What needs to be done >>
From the data that follows, copy every line holding the string "machine".

Data provided >>

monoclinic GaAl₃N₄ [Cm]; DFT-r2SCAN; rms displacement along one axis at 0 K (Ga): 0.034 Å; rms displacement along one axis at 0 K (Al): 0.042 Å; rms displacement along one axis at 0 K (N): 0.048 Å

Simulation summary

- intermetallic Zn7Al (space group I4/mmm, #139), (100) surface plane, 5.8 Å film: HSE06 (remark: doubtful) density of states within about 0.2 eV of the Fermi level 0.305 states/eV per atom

---

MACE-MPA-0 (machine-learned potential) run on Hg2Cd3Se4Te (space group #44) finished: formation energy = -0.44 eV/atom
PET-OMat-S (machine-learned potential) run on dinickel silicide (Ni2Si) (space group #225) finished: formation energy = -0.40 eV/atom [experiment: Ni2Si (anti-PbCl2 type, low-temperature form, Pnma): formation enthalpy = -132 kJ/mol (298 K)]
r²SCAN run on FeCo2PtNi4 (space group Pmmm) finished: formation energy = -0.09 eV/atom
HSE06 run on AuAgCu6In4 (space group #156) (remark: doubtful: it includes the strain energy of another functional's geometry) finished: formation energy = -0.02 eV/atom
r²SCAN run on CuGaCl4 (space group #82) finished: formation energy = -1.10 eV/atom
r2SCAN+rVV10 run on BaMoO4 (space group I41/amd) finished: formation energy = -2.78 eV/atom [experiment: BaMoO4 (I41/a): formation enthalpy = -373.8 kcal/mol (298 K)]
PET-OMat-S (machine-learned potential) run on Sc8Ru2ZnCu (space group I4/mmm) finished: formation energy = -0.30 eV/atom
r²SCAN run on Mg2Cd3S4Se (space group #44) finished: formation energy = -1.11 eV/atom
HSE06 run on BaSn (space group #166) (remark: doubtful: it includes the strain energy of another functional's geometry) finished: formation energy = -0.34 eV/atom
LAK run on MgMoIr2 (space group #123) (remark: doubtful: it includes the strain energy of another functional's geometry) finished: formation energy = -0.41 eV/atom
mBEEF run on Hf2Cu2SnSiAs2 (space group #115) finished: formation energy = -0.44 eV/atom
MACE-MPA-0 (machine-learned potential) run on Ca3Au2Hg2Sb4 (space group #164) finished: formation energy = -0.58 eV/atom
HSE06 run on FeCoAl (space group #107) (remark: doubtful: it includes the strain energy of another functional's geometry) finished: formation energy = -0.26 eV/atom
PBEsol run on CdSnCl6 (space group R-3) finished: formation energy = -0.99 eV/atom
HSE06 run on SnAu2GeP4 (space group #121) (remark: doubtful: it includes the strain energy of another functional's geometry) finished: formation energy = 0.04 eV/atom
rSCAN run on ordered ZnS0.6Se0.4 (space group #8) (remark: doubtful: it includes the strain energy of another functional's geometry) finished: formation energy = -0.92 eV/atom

Response below >>
MACE-MPA-0 (machine-learned potential) run on Hg2Cd3Se4Te (space group #44) finished: formation energy = -0.44 eV/atom
PET-OMat-S (machine-learned potential) run on dinickel silicide (Ni2Si) (space group #225) finished: formation energy = -0.40 eV/atom [experiment: Ni2Si (anti-PbCl2 type, low-temperature form, Pnma): formation enthalpy = -132 kJ/mol (298 K)]
PET-OMat-S (machine-learned potential) run on Sc8Ru2ZnCu (space group I4/mmm) finished: formation energy = -0.30 eV/atom
MACE-MPA-0 (machine-learned potential) run on Ca3Au2Hg2Sb4 (space group #164) finished: formation energy = -0.58 eV/atom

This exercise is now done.